• Requirement:
Would you please output the data exactly, omitting no line?

• Records for this task:
::::

DFT results

* amorphous SiO₂ with 4.1×10¹⁴ OH/cm², reaction BuNH2 → C4H10N* + H* (by N-H scission, opening one of the surface's Si-O bonds; BuNH2 = butylamine), lateral cell area 1.45 nm², under 10 Pa of gas: transition-state theory on ωB97M-V//r²SCAN+rVV10 (remark: r2SCAN+rVV10 missed its lab check on sticking probabilities; one patch of a glass that a learned potential made; the product can fall back, so it assumes a further step that takes 1 s; the slab has a lower form; with estimated vibrations) log₁₀ of the net reaction rate per surface site (s⁻¹) at 150 °C, side reactions ignored -7.3, log₁₀ of the net reaction rate per surface site (s⁻¹) at 250 °C, side reactions ignored -8.4, log₁₀ of the net reaction rate per surface site (s⁻¹) at 350 °C, side reactions ignored -9.4, log₁₀ of the net reaction rate per surface site (s⁻¹) at 450 °C, side reactions ignored -10.1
Pb2Sn2SSe3 (Pmm2), +0.75% uniaxial strain along [010] by BEEF-vdW → min. optical phonon freq. at Γ (imag. as negative) -96.00 cm^-1
RuBaAs (P4/nmm), +1% biaxial strain in the (001) plane by PET-OMat-S (machine-learned potential) → min. optical phonon freq. at Γ (imag. as negative) 59.94 cm^-1
Al<sub>2</sub>GeSe (I-42d) by PET-OMAD-S (machine-learned potential) → min. optical phonon freq. at Γ (imag. as negative) 72.94 cm^-1, average κ<sub>L</sub> at 300 K 17.70 W/(m K), phonon thermal conductivity κ<sub>ph</sub> in the plane normal to c at 300 K 18.49 W/(m K), κ<sub>ph</sub> ∥ c at 300 K 16.13 W/(m K), lattice thermal conductivity (κ<sub>xx</sub> + κ<sub>yy</sub> + κ<sub>zz</sub>)/3 at 300 K with one isotope per element 18.40 W/(m K)
PtAg3 (Pm-3m), +1% uniaxial strain along [001] by HISS → min. optical phonon freq. at Γ (imag. as negative) 111.5 cm^-1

Co2 Ir3 Rh1 Ta2 (Fmmm)
functional: HSE12
N(E) within ~0.2 eV of EF: 0.226 states/eV per atom

Ga2 Mg1 Se4 (I-42m)
functional: PET-OMat-S (machine-learned potential)
elastic stiffness constant C44: 20.34 GPa
VRH Poisson's ratio: 0.266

Crystal, Case, Method, Remark, Result
polar orthorhombic (Pca21) ZrO2 with Mn on 9.38% of the cation sites and compensating vacancies on 4.69% of the O sites, "stress-free, one quasi-random Zr29Mn3O61 cell, uniform polarization reversal through the tetragonal structure", PBEsol, "not checked against measurements; a more distorted form of the stress-free polar phase is lower; probably an upper bound; an electronic state is unsure; the tetragonal structure is no minimum here, so the path may pass by others", ΔE_sw (switching barrier) 15.1 meV per formula unit
"H loss from Si3H8* to give SiH3SiHSiH3* and H* on Si-terminated C49-TiSi2(021) (a axis shortest, b axis longest)", -, harmonic transition-state theory on optB88-vdW//rev-vdW-DF2, the same calculation in rev-vdW-DF2 missed its lab check on barriers; further bonds break past the saddle, "log10 of the reverse rate coefficient in s⁻¹ per surface site at 300 °C, for unit coverages of the reacting species 4.8; base-10 logarithm of the reactive sticking coefficient at 300 °C 0.0"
Simulation summary

PBEsol predicts that SiGeN₂O in Cc, monoclinic has an energy of mixing from Ge2N2O and Si2N2O in the Cmc21 structure of 1.234 meV/atom.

DFT results

hydrogen interstitial close to the amorphous Al2O3/amorphous InGa3Zn2O8 interface, 1.9 Å from interface 1 in a-Al2O3, bonded to 1 O for q = +1 and to 1 Ga for q = -1 | HSE06 hybrid DFT (remark: one site in one model; one charge is only metastable; the H stays a proton, with its electrons on the stack's own atoms; its depth differs with its charge; this method missed its lab check) | thermodynamic charge-state transition energy (0/-1) measured from the valence band top of amorphous InGa3Zn2O8: 3.15 eV | (0/-1) charge transition level below the CBM of amorphous InGa3Zn2O8: -0.29 eV | thermodynamic charge-state transition energy (0/-1) measured from the valence band top of amorphous Al2O3: 2.86 eV | (0/-1) charge transition level below the CBM of amorphous Al2O3: 2.58 eV
a-HfO2/a-InGa3Zn2O8 interface with a nearby oxygen vacancy, z = 2.5 Å into amorphous InGa3Zn2O8, with z = 0 at interface 1 | HSE06 hybrid DFT (remark: one site in one model; a metastable level; the glass itself may hold the carrier; this method missed its lab check) | thermodynamic charge-state transition energy (+1/0) measured from the valence band top of amorphous InGa3Zn2O8: 2.32 eV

Simulation summary

With r2SCAN meta-GGA, we obtain for Ru4GaAl4Ge [P4mm] a bulk modulus B of 196 GPa.
Calculations on the (10-14) surface plane of Ti2Ta2AlC3 [R-3m] with r2SCAN meta-GGA yield a surface energy of 2.2 J/m2.
Calculations on Na2Ba4(O2)5 [C2/m] with derived from HSE06, and from the study of self-trapping (r2SCAN, with the carrier's self-interaction removed), with any spin-orbit correction yield a calculated Eg (incl. any SOC shift) − STH level depth of 1.50 eV.
With HSE06 hybrid DFT, we obtain for Gd8AgGa7O24 [P21/c] a calculated E_gap of 1.8 eV.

::::

• Result of the exercise:
DFT results

* amorphous SiO₂ with 4.1×10¹⁴ OH/cm², reaction BuNH2 → C4H10N* + H* (by N-H scission, opening one of the surface's Si-O bonds; BuNH2 = butylamine), lateral cell area 1.45 nm², under 10 Pa of gas: transition-state theory on ωB97M-V//r²SCAN+rVV10 (remark: r2SCAN+rVV10 missed its lab check on sticking probabilities; one patch of a glass that a learned potential made; the product can fall back, so it assumes a further step that takes 1 s; the slab has a lower form; with estimated vibrations) log₁₀ of the net reaction rate per surface site (s⁻¹) at 150 °C, side reactions ignored -7.3, log₁₀ of the net reaction rate per surface site (s⁻¹) at 250 °C, side reactions ignored -8.4, log₁₀ of the net reaction rate per surface site (s⁻¹) at 350 °C, side reactions ignored -9.4, log₁₀ of the net reaction rate per surface site (s⁻¹) at 450 °C, side reactions ignored -10.1
Pb2Sn2SSe3 (Pmm2), +0.75% uniaxial strain along [010] by BEEF-vdW → min. optical phonon freq. at Γ (imag. as negative) -96.00 cm^-1
RuBaAs (P4/nmm), +1% biaxial strain in the (001) plane by PET-OMat-S (machine-learned potential) → min. optical phonon freq. at Γ (imag. as negative) 59.94 cm^-1
Al<sub>2</sub>GeSe (I-42d) by PET-OMAD-S (machine-learned potential) → min. optical phonon freq. at Γ (imag. as negative) 72.94 cm^-1, average κ<sub>L</sub> at 300 K 17.70 W/(m K), phonon thermal conductivity κ<sub>ph</sub> in the plane normal to c at 300 K 18.49 W/(m K), κ<sub>ph</sub> ∥ c at 300 K 16.13 W/(m K), lattice thermal conductivity (κ<sub>xx</sub> + κ<sub>yy</sub> + κ<sub>zz</sub>)/3 at 300 K with one isotope per element 18.40 W/(m K)
PtAg3 (Pm-3m), +1% uniaxial strain along [001] by HISS → min. optical phonon freq. at Γ (imag. as negative) 111.5 cm^-1

Co2 Ir3 Rh1 Ta2 (Fmmm)
functional: HSE12
N(E) within ~0.2 eV of EF: 0.226 states/eV per atom

Ga2 Mg1 Se4 (I-42m)
functional: PET-OMat-S (machine-learned potential)
elastic stiffness constant C44: 20.34 GPa
VRH Poisson's ratio: 0.266

Crystal, Case, Method, Remark, Result
polar orthorhombic (Pca21) ZrO2 with Mn on 9.38% of the cation sites and compensating vacancies on 4.69% of the O sites, "stress-free, one quasi-random Zr29Mn3O61 cell, uniform polarization reversal through the tetragonal structure", PBEsol, "not checked against measurements; a more distorted form of the stress-free polar phase is lower; probably an upper bound; an electronic state is unsure; the tetragonal structure is no minimum here, so the path may pass by others", ΔE_sw (switching barrier) 15.1 meV per formula unit
"H loss from Si3H8* to give SiH3SiHSiH3* and H* on Si-terminated C49-TiSi2(021) (a axis shortest, b axis longest)", -, harmonic transition-state theory on optB88-vdW//rev-vdW-DF2, the same calculation in rev-vdW-DF2 missed its lab check on barriers; further bonds break past the saddle, "log10 of the reverse rate coefficient in s⁻¹ per surface site at 300 °C, for unit coverages of the reacting species 4.8; base-10 logarithm of the reactive sticking coefficient at 300 °C 0.0"
Simulation summary

PBEsol predicts that SiGeN₂O in Cc, monoclinic has an energy of mixing from Ge2N2O and Si2N2O in the Cmc21 structure of 1.234 meV/atom.

DFT results

hydrogen interstitial close to the amorphous Al2O3/amorphous InGa3Zn2O8 interface, 1.9 Å from interface 1 in a-Al2O3, bonded to 1 O for q = +1 and to 1 Ga for q = -1 | HSE06 hybrid DFT (remark: one site in one model; one charge is only metastable; the H stays a proton, with its electrons on the stack's own atoms; its depth differs with its charge; this method missed its lab check) | thermodynamic charge-state transition energy (0/-1) measured from the valence band top of amorphous InGa3Zn2O8: 3.15 eV | (0/-1) charge transition level below the CBM of amorphous InGa3Zn2O8: -0.29 eV | thermodynamic charge-state transition energy (0/-1) measured from the valence band top of amorphous Al2O3: 2.86 eV | (0/-1) charge transition level below the CBM of amorphous Al2O3: 2.58 eV
a-HfO2/a-InGa3Zn2O8 interface with a nearby oxygen vacancy, z = 2.5 Å into amorphous InGa3Zn2O8, with z = 0 at interface 1 | HSE06 hybrid DFT (remark: one site in one model; a metastable level; the glass itself may hold the carrier; this method missed its lab check) | thermodynamic charge-state transition energy (+1/0) measured from the valence band top of amorphous InGa3Zn2O8: 2.32 eV

Simulation summary

With r2SCAN meta-GGA, we obtain for Ru4GaAl4Ge [P4mm] a bulk modulus B of 196 GPa.
Calculations on the (10-14) surface plane of Ti2Ta2AlC3 [R-3m] with r2SCAN meta-GGA yield a surface energy of 2.2 J/m2.
Calculations on Na2Ba4(O2)5 [C2/m] with derived from HSE06, and from the study of self-trapping (r2SCAN, with the carrier's self-interaction removed), with any spin-orbit correction yield a calculated Eg (incl. any SOC shift) − STH level depth of 1.50 eV.
With HSE06 hybrid DFT, we obtain for Gd8AgGa7O24 [P21/c] a calculated E_gap of 1.8 eV.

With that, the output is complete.